What you have to do >> Every line that holds the word "predicted" needs to be copied from the data below.

Exercise materials >>

ML-r2SCAN+rVV10 with HSE06 band edges predicts that a RuO2 (100)/cubic ZnS (100) stack (remark: this method failed a lab check) has an n-type Schottky barrier of 2.39 eV.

RbCuHfTe₃ (space group P2/c, No. 13), tellurium-site nitrogen
functional: ML-r2SCAN+rVV10 with HSE06 band edges
remark: further charges may be stable
transition level ε(0/-1) measured from the VBM: 0.0 eV

La₂Rh₃PtSn₄ (space group P4̄m2, No. 115)
functional: ML-r2SCAN
bare plasma frequency ωpl: 3.9 eV

SrMn(SeO₄)₂ (space group P2₁/c, No. 14)
functional: ML-HSE06
predicted electronic band gap: 4.1 eV

La₆IrO₁₂ (space group R3̄, No. 148)
functional: ML-r2SCAN+rVV10
predicted electronic band gap: 1.1 eV

ordered Mg₀.₂₅Hg₀.₅Cd₀.₂₅S (space group I4̄2m, No. 121), sulfur self-interstitial
functional: ML-HSE06
remark: further charges may be stable
transition level ε(+1/0) measured from the VBM: 0.7 eV

TiPd₇O₁₆ (space group R3, No. 146)
functional: ML-r2SCANh
remark: without LO-TO splitting
highest-frequency Γ mode without LO–TO splitting: 713 cm-1

MgAs₄(101) covered by MgAl₂Se₄(0001)
functional: ML-r2SCAN+rVV10 with HSE06 band edges
band offset VBM(film) − VBM(substrate): -0.8 eV

bilayer LaAgP₂S₆
functional: ML-r2SCAN+rVV10
remark: this method failed a lab check
ideal work of separation: 0.25 J/m^2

{"compound": "H-terminated diamond(001) with a ScIn3 overlayer", "method": "ML-r2SCAN", "specific interfacial energy [J/m²]": 0.86}
{"compound": "Ga2AsSb(110) with a Ni3Sb overlayer", "method": "ML-r2SCAN", "specific interfacial energy [J/m²]": 0.50}
{"compound": "diamond(111) with a Pb overlayer", "method": "ML-r2SCAN", "specific interfacial energy [J/m²]": 3.87}
{"compound": "YPt2 on AlP(001)", "method": "ML-r2SCAN", "specific interfacial energy [J/m²]": 0.46}
{"compound": "ZnO(10-10) with a Ni2Si overlayer", "method": "ML-r2SCAN", "specific interfacial energy [J/m²]": 1.23}
{"compound": "ZnO(000-1) with a Ca5Sb3 overlayer", "method": "ML-r2SCAN", "specific interfacial energy [J/m²]": -1.77}
{"compound": "AlGaAs2(001) with an YB12 overlayer", "method": "ML-r2SCAN", "specific interfacial energy [J/m²]": 1.55}
{"compound": "Zr2Ag on ZnO(000-1)", "method": "ML-r2SCAN", "specific interfacial energy [J/m²]": -4.63}
{"compound": "Ga2AsP(001) with a CoSn2 overlayer", "method": "ML-r2SCAN", "specific interfacial energy [J/m²]": 0.75}
{"compound": "ZnO(0001) with an ErZn12 overlayer", "method": "ML-r2SCAN", "specific interfacial energy [J/m²]": -0.38}
{"compound": "AlGaAs2(001) with a MgCu2 overlayer", "method": "ML-r2SCAN", "specific interfacial energy [J/m²]": 0.53}
{"compound": "Rh2Sb on 3C-SiC(001)", "method": "ML-r2SCAN", "specific interfacial energy [J/m²]": 0.86}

Output for this task >>
predicted electronic band gap: 4.1 eV
predicted electronic band gap: 1.1 eV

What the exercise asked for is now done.